TRY IT
What is needed is a verbatim copy of all the records.

───── SOURCE INFORMATION ─────

Simulation summary

According to r²SCAN, LaY3Au4Ge4 [C2/m] has a D_calc of 9.337 g/cm³, a mean nearest-neighbour distance of 2.734 Å, a lattice constant a of 17.52 Å, a b lattice parameter of 4.397 Å, a lattice parameter c of 7.605 Å and a cell angle beta (conventional cell) of 115.7 °.
At the GGA-PBEsol level, ZrNi6Si6 [P6/mmm] shows a D_calc of 6.499 g/cm³, a mean nearest-neighbour distance of 2.369 Å, a lattice constant a of 4.896 Å, a lattice parameter c of 7.532 Å and a mean interatomic distance between nickel and its 10 nearest neighbouring atoms of 2.430 Å.
According to r²SCAN, Ti2TaMoCo12 [Fmm2] (remark: doubtful) has a D_calc of 9.421 g/cm³, a mean nearest-neighbour distance of 2.424 Å, a lattice constant a of 8.334 Å, a b lattice parameter of 9.866 Å, a lattice parameter c of 9.259 Å and a mean interatomic distance between molybdenum and its 12 nearest neighbouring atoms of 2.584 Å.
According to r²SCAN, Ti2TaSi4Ge2 [C2] has a D_calc of 6.717 g/cm³, a mean nearest-neighbour distance of 2.587 Å, a lattice constant a of 4.801 Å, a b lattice parameter of 8.286 Å, a lattice parameter c of 6.640 Å and a cell angle beta (conventional cell) of 90.12 °.
At the HSE level, Cs2InCrI6 [Fm-3m] (remark: not the ground state) shows a D_calc of 4.489 g/cm³, a mean nearest-neighbour distance of 3.119 Å, a lattice constant a of 12.09 Å and an average I nearest-neighbor distance of 2.764 Å.
At the r²SCAN level, Re2WNi12 [I4/m] shows a D_calc of 12.44 g/cm³, a mean nearest-neighbour distance of 2.491 Å, a lattice constant a of 5.639 Å, a lattice parameter c of 10.59 Å, a mean interatomic distance between rhenium and its 12 nearest neighbouring atoms of 2.506 Å and a mean interatomic distance between tungsten and its 12 nearest neighbouring atoms of 2.520 Å.
At the r²SCAN level, Y3LuSi4 [Cm] shows a D_calc of 5.408 g/cm³, a mean nearest-neighbour distance of 2.708 Å, a lattice constant a of 8.502 Å, a b lattice parameter of 7.636 Å, a lattice parameter c of 5.656 Å and a cell angle beta (conventional cell) of 112.1 °.
According to GGA-PBEsol, Li3CeBi2 [C2/m] has a D_calc of 6.998 g/cm³, a mean nearest-neighbour distance of 2.878 Å and a mean interatomic distance between bismuth and its 10 nearest neighbouring atoms of 3.077 Å.
At the GGA-PBEsol level, CsKLiAlH6 [F-43m] shows a D_calc of 2.695 g/cm³, a mean nearest-neighbour distance of 2.054 Å, a lattice constant a of 8.054 Å, a mean interatomic distance between potassium and its 12 nearest neighbouring atoms of 2.855 Å and a mean interatomic distance between cesium and its 12 nearest neighbouring atoms of 2.855 Å.
At the GGA-PBEsol level, Mn2Pt10AsP [I4/mmm] shows a D_calc of 16.97 g/cm³, a mean nearest-neighbour distance of 2.540 Å, a lattice constant a of 5.540 Å, a lattice parameter c of 13.82 Å, a mean interatomic distance between phosphorus and its 8 nearest neighbouring atoms of 2.445 Å and a mean interatomic distance between arsenic and its 8 nearest neighbouring atoms of 2.489 Å.
At the r²SCAN level, Ba3SrNi2Bi2O12 [P-4m2] shows a D_calc of 7.577 g/cm³, a mean nearest-neighbour distance of 2.137 Å, a lattice constant a of 5.752 Å, a lattice parameter c of 8.127 Å, a mean interatomic distance between barium and its 12 nearest neighbouring atoms of 2.888 Å and a mean interatomic distance between strontium and its 12 nearest neighbouring atoms of 2.844 Å.
At the r²SCAN level, BaCaCu8P4 [C2/m] shows a D_calc of 5.870 g/cm³, a mean nearest-neighbour distance of 2.417 Å, a lattice constant a of 7.863 Å, a b lattice parameter of 7.993 Å, a lattice parameter c of 7.546 Å and a cell angle beta (conventional cell) of 105.0 °.
According to HSE, CuAgAu2Ga4O8 [C2/m] has a D_calc of 8.569 g/cm³, a mean nearest-neighbour distance of 1.985 Å, a lattice constant a of 10.36 Å, a b lattice parameter of 6.010 Å, a lattice parameter c of 6.964 Å and a cell angle beta (conventional cell) of 119.6 °.
At the r²SCAN level, Cs2WOBr3Cl2 [Fmm2] shows a D_calc of 4.393 g/cm³, a mean nearest-neighbour distance of 2.604 Å, a lattice constant a of 10.27 Å, a b lattice parameter of 10.55 Å, a lattice parameter c of 10.83 Å and an average Br nearest-neighbor distance of 2.619 Å.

─────

EXERCISE SOLUTION
Simulation summary

According to r²SCAN, LaY3Au4Ge4 [C2/m] has a D_calc of 9.337 g/cm³, a mean nearest-neighbour distance of 2.734 Å, a lattice constant a of 17.52 Å, a b lattice parameter of 4.397 Å, a lattice parameter c of 7.605 Å and a cell angle beta (conventional cell) of 115.7 °.
At the GGA-PBEsol level, ZrNi6Si6 [P6/mmm] shows a D_calc of 6.499 g/cm³, a mean nearest-neighbour distance of 2.369 Å, a lattice constant a of 4.896 Å, a lattice parameter c of 7.532 Å and a mean interatomic distance between nickel and its 10 nearest neighbouring atoms of 2.430 Å.
According to r²SCAN, Ti2TaMoCo12 [Fmm2] (remark: doubtful) has a D_calc of 9.421 g/cm³, a mean nearest-neighbour distance of 2.424 Å, a lattice constant a of 8.334 Å, a b lattice parameter of 9.866 Å, a lattice parameter c of 9.259 Å and a mean interatomic distance between molybdenum and its 12 nearest neighbouring atoms of 2.584 Å.
According to r²SCAN, Ti2TaSi4Ge2 [C2] has a D_calc of 6.717 g/cm³, a mean nearest-neighbour distance of 2.587 Å, a lattice constant a of 4.801 Å, a b lattice parameter of 8.286 Å, a lattice parameter c of 6.640 Å and a cell angle beta (conventional cell) of 90.12 °.
At the HSE level, Cs2InCrI6 [Fm-3m] (remark: not the ground state) shows a D_calc of 4.489 g/cm³, a mean nearest-neighbour distance of 3.119 Å, a lattice constant a of 12.09 Å and an average I nearest-neighbor distance of 2.764 Å.
At the r²SCAN level, Re2WNi12 [I4/m] shows a D_calc of 12.44 g/cm³, a mean nearest-neighbour distance of 2.491 Å, a lattice constant a of 5.639 Å, a lattice parameter c of 10.59 Å, a mean interatomic distance between rhenium and its 12 nearest neighbouring atoms of 2.506 Å and a mean interatomic distance between tungsten and its 12 nearest neighbouring atoms of 2.520 Å.
At the r²SCAN level, Y3LuSi4 [Cm] shows a D_calc of 5.408 g/cm³, a mean nearest-neighbour distance of 2.708 Å, a lattice constant a of 8.502 Å, a b lattice parameter of 7.636 Å, a lattice parameter c of 5.656 Å and a cell angle beta (conventional cell) of 112.1 °.
According to GGA-PBEsol, Li3CeBi2 [C2/m] has a D_calc of 6.998 g/cm³, a mean nearest-neighbour distance of 2.878 Å and a mean interatomic distance between bismuth and its 10 nearest neighbouring atoms of 3.077 Å.
At the GGA-PBEsol level, CsKLiAlH6 [F-43m] shows a D_calc of 2.695 g/cm³, a mean nearest-neighbour distance of 2.054 Å, a lattice constant a of 8.054 Å, a mean interatomic distance between potassium and its 12 nearest neighbouring atoms of 2.855 Å and a mean interatomic distance between cesium and its 12 nearest neighbouring atoms of 2.855 Å.
At the GGA-PBEsol level, Mn2Pt10AsP [I4/mmm] shows a D_calc of 16.97 g/cm³, a mean nearest-neighbour distance of 2.540 Å, a lattice constant a of 5.540 Å, a lattice parameter c of 13.82 Å, a mean interatomic distance between phosphorus and its 8 nearest neighbouring atoms of 2.445 Å and a mean interatomic distance between arsenic and its 8 nearest neighbouring atoms of 2.489 Å.
At the r²SCAN level, Ba3SrNi2Bi2O12 [P-4m2] shows a D_calc of 7.577 g/cm³, a mean nearest-neighbour distance of 2.137 Å, a lattice constant a of 5.752 Å, a lattice parameter c of 8.127 Å, a mean interatomic distance between barium and its 12 nearest neighbouring atoms of 2.888 Å and a mean interatomic distance between strontium and its 12 nearest neighbouring atoms of 2.844 Å.
At the r²SCAN level, BaCaCu8P4 [C2/m] shows a D_calc of 5.870 g/cm³, a mean nearest-neighbour distance of 2.417 Å, a lattice constant a of 7.863 Å, a b lattice parameter of 7.993 Å, a lattice parameter c of 7.546 Å and a cell angle beta (conventional cell) of 105.0 °.
According to HSE, CuAgAu2Ga4O8 [C2/m] has a D_calc of 8.569 g/cm³, a mean nearest-neighbour distance of 1.985 Å, a lattice constant a of 10.36 Å, a b lattice parameter of 6.010 Å, a lattice parameter c of 6.964 Å and a cell angle beta (conventional cell) of 119.6 °.
At the r²SCAN level, Cs2WOBr3Cl2 [Fmm2] shows a D_calc of 4.393 g/cm³, a mean nearest-neighbour distance of 2.604 Å, a lattice constant a of 10.27 Å, a b lattice parameter of 10.55 Å, a lattice parameter c of 10.83 Å and an average Br nearest-neighbor distance of 2.619 Å.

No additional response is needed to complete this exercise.